What to produce: The expected output is each line in the data below that includes the string "orthorhombic".

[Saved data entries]
Q: What does PBEsol give for Rh substituting for Cu in Cu2Al3 [P-3m1] (1 in 18)?
A: The DOS near EF (about ±0.4 eV) is 0.252 states/eV per atom.

Task: estimate the PBEsol result for ordered Hf₀.₅Zr₀.₅TiAs [I4mm, No. 107].
Answer: DOS near EF (about ±0.4 eV) 0.574 states/eV per atom

Q: What does r2SCAN give for ordered Hf₀.₅Ti₂.₅NbN₄ [I4/mmm, No. 139]?
A: The DOS near EF (about ±0.4 eV) is 0.445 states/eV per atom.

Q: What does PBEsol give for neutral antisite W on the Nb sublattice in NbW₂Mo₅ [I4/mmm, No. 139] (32-atom host supercell)?
A: The DOS near EF (about ±0.4 eV) is 0.525 states/eV per atom.

Task: estimate the WC result for a N-on-C substitution (site 1 of 2) in Ti₄C₃Bi [P6₃/mmc, No. 194] (16.7% N doping).
Answer: DOS near EF (about ±0.4 eV) 0.505 states/eV per atom

Q: What does HSE06 give for the neutral Cu vacancy in ordered Hf₀.₅Ti₀.₅NiCuGa [P4̄m2, No. 115] (32-atom host supercell)?
A: The DOS near EF (about ±0.4 eV) is 0.337 states/eV per atom.

Task: estimate the HSE06 result for Ir substituting for Ge in Cu2GeTe3 [Cm] (1 in 5).
Answer: DOS near EF (about ±0.4 eV) 0.163 states/eV per atom

Q: What does r2SCAN give for a B-on-Ge substitution (site 4 of 4) in Sn₅Ge₇ [P4̄m2, No. 115] (1 in every 14 substituted)?
A: The DOS near EF (about ±0.4 eV) is 0.129 states/eV per atom.

Task: estimate the HSE12s result for Pd₅Au₂Sb [C2/m, No. 12].
Answer: DOS near EF (about ±0.4 eV) 0.302 states/eV per atom

Task: estimate the HSE06 result for a Rh-on-Ir substitution in Y₄IrIn [F4̄3m, No. 216] (1 in every 4 substituted).
Answer: DOS near EF (about ±0.4 eV) 0.614 states/eV per atom

Q: What does HSE06 give for the neutral Ga vacancy in SrPd₂Ga₃ [P6/mmm, No. 191] (36-atom host supercell)?
A: The DOS near EF (about ±0.4 eV) is 0.416 states/eV per atom.

Q: What does HSE06 give for Ge6Si3C [I-4m2]?
A: The DOS near EF (about ±0.4 eV) is 0.018 states/eV per atom.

DFT results

ordered AlSb0.25As0.75 (#215) by HSE06 (remark: doubtful: it includes the strain energy of another functional's geometry) => energy of mixing ΔE_mix (reference states: AlSb and AlAs, both in space group F-43m) 32.27 meV per atom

First-principles data

1. BiMn2Y5 (space group I4/mcm, #140): r²SCAN magnitude of the Bi quadrupole coupling constant 8.79 MHz, highest-frequency Bi NQR line 1.46 MHz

Calculated properties

CsFeCrO4 in P63 | DFT (PBE) | formation energy -1.75 eV per atom
rhombohedral SrNi12Si6 in R-3m, no. 166 | DFT (PBE) | magnetic moment 0.00 μB per atom
orthorhombic Cs2Ga2GeSb4 in Ibam, no. 72 | r2SCAN meta-GGA | density 4.91 g/cm³ | energy above competing phases 40 meV/atom | cohesive energy 2.70 eV/atom
LiMnNiSi in P4/nmm | r2SCAN meta-GGA | magnetic moment 0.00 μB per atom
cubic Rb2NaTlF6 in Fm-3m, no. 225 | r2SCAN meta-GGA | formation energy -2.67 eV per atom
Si2P3H5 in R3 | HSE06 hybrid DFT | calculated band gap 4.26 eV
monoclinic rhodium vanadate (RhVO4) in P2_1, no. 4, gap: HSE06, wavelength: 589, thickness: 500 | r²SCAN with independent particles and HSE06's gap | electronic permittivity by independent particles 11.25
monoclinic europium(II) carbonate (EuCO3) in P2_1/m, no. 11 | r²SCAN+rVV10 | volume 12.8 Å³ per atom
tetragonal GdAu2 in I4/mmm, no. 139 | r2SCAN meta-GGA | density 14.23 g/cm³ | energy above competing phases -65 meV/atom | cohesive energy 4.47 eV/atom | states at Fermi level 0.40 per eV per atom
BaFe2Se4 in I-4 | r²SCAN+rVV10 | magnetic moment 0.00 μB per atom
CoWCl5 in R3m | r²SCAN+U+rVV10 | magnetic moment 0.00 μB per atom
rhombohedral magnesium orthotellurate (Mg3TeO6) in R-3, no. 148 | r2SCAN meta-GGA | density 4.47 g/cm³ | energy above competing phases -49 meV/atom | cohesive energy 4.78 eV/atom; vs experiment: density 4.45 g/cm³ (single crystal, X-ray density, X-ray diffraction)
tetragonal cesium tetrabromopalladate(II) (Cs2PdBr4) in P4/mmm, no. 123 | HSEsol | magnetic moment 0.00 μB per atom
monoclinic Li4Pt5O12 in C2/c, no. 15 | r2SCAN meta-GGA | calculated least direct gap 1.36 eV
Sc2Mn3Rh in P63/mmc | r2SCAN meta-GGA | formation energy -0.39 eV per atom
orthorhombic K2NaGaP2 in Ibam, no. 72 | r²SCAN+rVV10 | shear modulus 18 GPa | Young's modulus 44 GPa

Written answer:
orthorhombic Cs2Ga2GeSb4 in Ibam, no. 72 | r2SCAN meta-GGA | density 4.91 g/cm³ | energy above competing phases 40 meV/atom | cohesive energy 2.70 eV/atom
orthorhombic K2NaGaP2 in Ibam, no. 72 | r²SCAN+rVV10 | shear modulus 18 GPa | Young's modulus 44 GPa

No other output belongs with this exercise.